GOAL OF THE EXERCISE: In the records below, please retype word for word every line from the one containing "formula & space" through the final one, both included, and nothing else.

[Stored items]
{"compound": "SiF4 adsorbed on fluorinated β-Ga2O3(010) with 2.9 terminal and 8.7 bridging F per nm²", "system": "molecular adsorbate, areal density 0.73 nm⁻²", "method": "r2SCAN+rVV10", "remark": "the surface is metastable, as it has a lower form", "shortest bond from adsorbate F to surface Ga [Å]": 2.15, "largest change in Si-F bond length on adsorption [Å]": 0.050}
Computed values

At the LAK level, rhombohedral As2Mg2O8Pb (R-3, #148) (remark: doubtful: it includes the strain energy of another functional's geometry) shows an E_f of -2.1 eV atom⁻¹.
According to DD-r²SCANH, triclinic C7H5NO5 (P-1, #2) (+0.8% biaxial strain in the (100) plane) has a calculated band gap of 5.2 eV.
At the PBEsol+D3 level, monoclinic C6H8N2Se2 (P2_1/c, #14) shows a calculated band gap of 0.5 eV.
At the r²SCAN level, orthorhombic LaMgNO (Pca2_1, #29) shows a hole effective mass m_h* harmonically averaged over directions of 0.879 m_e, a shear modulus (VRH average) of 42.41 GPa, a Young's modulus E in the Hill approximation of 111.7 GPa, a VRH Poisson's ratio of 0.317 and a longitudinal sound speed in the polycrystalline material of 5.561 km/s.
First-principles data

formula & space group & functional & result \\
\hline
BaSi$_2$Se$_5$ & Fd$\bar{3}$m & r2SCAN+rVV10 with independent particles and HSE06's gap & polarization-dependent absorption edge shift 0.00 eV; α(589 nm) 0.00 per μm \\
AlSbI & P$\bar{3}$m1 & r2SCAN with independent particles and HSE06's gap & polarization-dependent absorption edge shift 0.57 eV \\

WORKED SOLUTION:
formula & space group & functional & result \\
\hline
BaSi$_2$Se$_5$ & Fd$\bar{3}$m & r2SCAN+rVV10 with independent particles and HSE06's gap & polarization-dependent absorption edge shift 0.00 eV; α(589 nm) 0.00 per μm \\
AlSbI & P$\bar{3}$m1 & r2SCAN with independent particles and HSE06's gap & polarization-dependent absorption edge shift 0.57 eV \\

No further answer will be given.